Goal of the exercise: In the data that follows, find the line with "At the r²SCAN level, olivine"; transcribe it, every later line up to the one with "At the r²SCAN level, luzonite", and that line as well, exactly and with no others.
======== Data
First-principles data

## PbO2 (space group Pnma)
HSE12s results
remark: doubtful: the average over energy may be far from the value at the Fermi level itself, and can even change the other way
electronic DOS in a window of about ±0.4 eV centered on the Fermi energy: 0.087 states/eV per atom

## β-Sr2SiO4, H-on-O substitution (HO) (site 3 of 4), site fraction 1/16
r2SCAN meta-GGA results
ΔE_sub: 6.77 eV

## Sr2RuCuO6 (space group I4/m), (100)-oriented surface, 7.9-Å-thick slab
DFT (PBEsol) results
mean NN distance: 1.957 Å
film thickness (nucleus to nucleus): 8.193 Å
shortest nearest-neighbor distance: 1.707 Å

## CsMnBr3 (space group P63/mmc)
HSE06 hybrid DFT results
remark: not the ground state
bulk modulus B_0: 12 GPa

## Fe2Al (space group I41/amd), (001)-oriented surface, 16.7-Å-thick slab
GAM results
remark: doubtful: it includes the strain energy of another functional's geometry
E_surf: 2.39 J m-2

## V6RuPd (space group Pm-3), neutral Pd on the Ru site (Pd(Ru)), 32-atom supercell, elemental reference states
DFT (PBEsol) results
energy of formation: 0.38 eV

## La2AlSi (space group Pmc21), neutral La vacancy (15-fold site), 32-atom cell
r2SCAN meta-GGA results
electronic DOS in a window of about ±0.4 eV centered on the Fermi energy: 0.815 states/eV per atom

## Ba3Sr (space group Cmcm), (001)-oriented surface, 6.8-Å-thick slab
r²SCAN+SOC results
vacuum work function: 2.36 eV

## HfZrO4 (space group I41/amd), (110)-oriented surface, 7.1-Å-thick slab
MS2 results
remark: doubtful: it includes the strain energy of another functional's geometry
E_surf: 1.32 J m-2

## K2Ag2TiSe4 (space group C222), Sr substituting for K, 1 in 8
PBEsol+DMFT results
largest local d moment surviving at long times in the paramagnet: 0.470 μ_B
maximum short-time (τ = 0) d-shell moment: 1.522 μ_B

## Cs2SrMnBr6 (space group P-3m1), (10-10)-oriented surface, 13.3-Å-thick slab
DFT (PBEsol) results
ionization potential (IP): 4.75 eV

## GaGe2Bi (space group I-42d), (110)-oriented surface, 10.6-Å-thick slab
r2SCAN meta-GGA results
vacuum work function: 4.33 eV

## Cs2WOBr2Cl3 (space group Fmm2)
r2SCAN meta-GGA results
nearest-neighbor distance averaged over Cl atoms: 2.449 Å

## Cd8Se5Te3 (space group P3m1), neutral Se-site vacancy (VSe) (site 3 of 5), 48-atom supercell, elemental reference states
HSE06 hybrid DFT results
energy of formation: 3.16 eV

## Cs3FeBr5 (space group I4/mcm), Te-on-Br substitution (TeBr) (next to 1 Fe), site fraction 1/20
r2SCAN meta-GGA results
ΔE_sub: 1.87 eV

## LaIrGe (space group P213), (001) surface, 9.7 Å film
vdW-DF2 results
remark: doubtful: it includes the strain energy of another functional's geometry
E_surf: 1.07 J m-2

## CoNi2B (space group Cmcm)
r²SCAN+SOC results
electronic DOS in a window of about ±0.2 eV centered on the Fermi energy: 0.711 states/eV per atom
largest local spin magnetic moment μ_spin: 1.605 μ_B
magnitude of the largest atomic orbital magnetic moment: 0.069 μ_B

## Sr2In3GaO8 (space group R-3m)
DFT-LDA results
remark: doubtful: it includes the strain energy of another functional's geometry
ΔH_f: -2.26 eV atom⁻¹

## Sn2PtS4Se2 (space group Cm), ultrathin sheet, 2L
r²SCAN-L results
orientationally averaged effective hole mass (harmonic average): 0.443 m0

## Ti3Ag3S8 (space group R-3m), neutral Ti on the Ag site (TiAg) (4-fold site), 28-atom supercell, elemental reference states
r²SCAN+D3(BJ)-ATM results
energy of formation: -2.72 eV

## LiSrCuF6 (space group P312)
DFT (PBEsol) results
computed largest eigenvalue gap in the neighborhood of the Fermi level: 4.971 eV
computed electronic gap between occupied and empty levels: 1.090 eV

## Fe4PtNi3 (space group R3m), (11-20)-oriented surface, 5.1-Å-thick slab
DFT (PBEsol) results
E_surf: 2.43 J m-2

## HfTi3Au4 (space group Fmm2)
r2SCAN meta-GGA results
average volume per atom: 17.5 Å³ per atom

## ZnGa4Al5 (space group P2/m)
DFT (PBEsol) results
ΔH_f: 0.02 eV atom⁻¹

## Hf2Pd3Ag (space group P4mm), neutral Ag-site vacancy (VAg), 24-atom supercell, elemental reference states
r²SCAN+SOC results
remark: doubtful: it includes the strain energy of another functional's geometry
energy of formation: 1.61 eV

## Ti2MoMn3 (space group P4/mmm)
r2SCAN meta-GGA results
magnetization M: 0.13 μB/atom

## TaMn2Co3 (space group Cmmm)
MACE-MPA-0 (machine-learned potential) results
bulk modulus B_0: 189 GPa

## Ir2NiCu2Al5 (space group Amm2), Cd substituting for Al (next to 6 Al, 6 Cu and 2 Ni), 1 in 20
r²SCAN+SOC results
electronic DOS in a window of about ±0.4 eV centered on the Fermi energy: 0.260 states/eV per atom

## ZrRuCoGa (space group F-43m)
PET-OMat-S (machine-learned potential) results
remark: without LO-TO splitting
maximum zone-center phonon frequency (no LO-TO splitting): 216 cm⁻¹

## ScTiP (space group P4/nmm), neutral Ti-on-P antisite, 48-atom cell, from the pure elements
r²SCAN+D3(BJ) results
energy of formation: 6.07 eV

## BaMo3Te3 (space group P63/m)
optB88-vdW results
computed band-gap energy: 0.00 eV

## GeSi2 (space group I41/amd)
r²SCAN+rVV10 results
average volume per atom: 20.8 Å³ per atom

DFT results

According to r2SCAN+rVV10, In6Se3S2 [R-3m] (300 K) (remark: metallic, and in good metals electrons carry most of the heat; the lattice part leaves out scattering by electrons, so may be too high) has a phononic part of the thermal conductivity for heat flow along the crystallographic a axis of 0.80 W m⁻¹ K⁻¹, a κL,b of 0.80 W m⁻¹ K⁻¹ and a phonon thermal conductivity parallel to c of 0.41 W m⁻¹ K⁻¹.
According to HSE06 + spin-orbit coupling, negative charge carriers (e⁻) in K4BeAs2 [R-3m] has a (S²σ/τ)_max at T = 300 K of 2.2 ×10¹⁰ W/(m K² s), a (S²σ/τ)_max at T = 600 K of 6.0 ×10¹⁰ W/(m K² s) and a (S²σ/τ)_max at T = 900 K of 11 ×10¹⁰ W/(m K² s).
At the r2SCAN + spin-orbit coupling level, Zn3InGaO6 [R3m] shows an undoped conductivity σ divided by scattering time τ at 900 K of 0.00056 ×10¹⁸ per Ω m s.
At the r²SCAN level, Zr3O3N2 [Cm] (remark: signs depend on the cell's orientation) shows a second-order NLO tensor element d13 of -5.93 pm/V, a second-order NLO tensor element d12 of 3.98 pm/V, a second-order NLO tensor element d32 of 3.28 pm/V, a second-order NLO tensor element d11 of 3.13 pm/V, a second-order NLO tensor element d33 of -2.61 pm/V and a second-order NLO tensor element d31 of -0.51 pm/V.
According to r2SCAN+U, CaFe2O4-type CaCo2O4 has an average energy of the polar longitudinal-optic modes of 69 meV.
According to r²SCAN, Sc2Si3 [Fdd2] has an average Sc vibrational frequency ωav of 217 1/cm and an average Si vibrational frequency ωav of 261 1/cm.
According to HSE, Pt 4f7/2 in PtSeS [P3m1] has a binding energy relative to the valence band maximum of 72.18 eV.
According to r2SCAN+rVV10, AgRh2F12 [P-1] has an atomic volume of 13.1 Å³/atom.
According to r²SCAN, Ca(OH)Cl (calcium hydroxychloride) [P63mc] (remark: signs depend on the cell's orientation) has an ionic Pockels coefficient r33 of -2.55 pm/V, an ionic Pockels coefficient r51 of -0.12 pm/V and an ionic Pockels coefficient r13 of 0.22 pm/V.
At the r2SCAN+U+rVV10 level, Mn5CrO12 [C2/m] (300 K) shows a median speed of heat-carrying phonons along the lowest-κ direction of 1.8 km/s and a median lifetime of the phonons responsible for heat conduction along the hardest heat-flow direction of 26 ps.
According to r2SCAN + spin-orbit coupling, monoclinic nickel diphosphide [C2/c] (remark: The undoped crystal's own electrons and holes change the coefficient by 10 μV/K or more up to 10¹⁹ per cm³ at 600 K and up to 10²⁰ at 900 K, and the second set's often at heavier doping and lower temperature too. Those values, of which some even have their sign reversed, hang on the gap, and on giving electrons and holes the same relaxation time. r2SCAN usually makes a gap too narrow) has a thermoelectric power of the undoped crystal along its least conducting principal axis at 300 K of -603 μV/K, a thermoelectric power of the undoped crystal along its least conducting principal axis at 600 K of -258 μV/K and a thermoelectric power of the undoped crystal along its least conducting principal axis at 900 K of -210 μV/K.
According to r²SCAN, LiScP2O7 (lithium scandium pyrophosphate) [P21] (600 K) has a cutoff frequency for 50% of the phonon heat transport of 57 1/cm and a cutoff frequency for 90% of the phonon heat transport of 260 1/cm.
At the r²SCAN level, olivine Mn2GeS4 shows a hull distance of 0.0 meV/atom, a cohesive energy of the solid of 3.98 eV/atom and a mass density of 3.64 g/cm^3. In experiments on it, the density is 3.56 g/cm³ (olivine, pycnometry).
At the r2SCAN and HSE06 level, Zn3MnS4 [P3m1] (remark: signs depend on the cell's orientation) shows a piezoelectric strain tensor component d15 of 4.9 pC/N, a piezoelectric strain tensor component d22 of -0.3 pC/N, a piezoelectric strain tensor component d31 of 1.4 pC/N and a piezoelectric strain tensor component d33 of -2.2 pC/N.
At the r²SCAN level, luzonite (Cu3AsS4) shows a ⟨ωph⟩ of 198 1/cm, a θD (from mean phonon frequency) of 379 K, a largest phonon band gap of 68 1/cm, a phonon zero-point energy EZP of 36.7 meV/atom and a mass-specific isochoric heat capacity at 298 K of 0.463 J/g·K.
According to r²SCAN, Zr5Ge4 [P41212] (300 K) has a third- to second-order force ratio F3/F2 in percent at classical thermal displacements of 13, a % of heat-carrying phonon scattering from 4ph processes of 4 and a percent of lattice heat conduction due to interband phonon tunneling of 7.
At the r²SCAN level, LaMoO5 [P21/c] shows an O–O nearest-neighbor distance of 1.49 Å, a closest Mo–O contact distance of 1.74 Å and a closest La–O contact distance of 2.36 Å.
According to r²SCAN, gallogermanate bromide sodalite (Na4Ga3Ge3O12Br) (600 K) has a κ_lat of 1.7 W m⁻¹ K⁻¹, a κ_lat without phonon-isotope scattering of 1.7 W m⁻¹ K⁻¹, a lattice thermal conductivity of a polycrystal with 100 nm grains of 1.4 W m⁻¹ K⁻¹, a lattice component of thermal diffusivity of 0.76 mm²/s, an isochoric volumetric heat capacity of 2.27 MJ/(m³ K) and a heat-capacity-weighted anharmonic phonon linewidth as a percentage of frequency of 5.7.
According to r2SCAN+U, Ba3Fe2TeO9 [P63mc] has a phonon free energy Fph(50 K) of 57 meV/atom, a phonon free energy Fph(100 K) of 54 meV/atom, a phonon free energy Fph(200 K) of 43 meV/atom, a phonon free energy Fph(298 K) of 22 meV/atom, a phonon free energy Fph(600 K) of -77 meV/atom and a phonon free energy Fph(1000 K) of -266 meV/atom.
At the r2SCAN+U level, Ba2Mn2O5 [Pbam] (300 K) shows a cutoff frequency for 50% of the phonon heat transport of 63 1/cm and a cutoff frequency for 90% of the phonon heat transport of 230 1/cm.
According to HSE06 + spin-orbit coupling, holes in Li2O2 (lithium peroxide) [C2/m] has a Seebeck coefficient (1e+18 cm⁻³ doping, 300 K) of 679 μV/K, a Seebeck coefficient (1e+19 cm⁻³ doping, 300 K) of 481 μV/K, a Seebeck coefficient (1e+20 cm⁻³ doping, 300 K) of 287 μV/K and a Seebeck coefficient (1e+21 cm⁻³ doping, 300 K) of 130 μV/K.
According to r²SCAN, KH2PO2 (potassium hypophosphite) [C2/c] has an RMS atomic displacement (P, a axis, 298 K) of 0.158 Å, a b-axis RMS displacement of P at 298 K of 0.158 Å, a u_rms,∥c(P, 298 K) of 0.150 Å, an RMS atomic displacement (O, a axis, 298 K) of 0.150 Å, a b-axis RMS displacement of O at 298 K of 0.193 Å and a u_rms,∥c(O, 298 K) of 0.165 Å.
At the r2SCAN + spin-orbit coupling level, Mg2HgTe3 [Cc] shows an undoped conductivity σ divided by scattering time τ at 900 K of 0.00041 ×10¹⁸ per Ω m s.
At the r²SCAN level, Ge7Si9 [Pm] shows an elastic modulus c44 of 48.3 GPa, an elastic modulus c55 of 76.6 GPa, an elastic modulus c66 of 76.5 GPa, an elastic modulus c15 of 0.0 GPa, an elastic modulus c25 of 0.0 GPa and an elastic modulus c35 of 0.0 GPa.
================
Response for this exercise:
At the r²SCAN level, olivine Mn2GeS4 shows a hull distance of 0.0 meV/atom, a cohesive energy of the solid of 3.98 eV/atom and a mass density of 3.64 g/cm^3. In experiments on it, the density is 3.56 g/cm³ (olivine, pycnometry).
At the r2SCAN and HSE06 level, Zn3MnS4 [P3m1] (remark: signs depend on the cell's orientation) shows a piezoelectric strain tensor component d15 of 4.9 pC/N, a piezoelectric strain tensor component d22 of -0.3 pC/N, a piezoelectric strain tensor component d31 of 1.4 pC/N and a piezoelectric strain tensor component d33 of -2.2 pC/N.
At the r²SCAN level, luzonite (Cu3AsS4) shows a ⟨ωph⟩ of 198 1/cm, a θD (from mean phonon frequency) of 379 K, a largest phonon band gap of 68 1/cm, a phonon zero-point energy EZP of 36.7 meV/atom and a mass-specific isochoric heat capacity at 298 K of 0.463 J/g·K.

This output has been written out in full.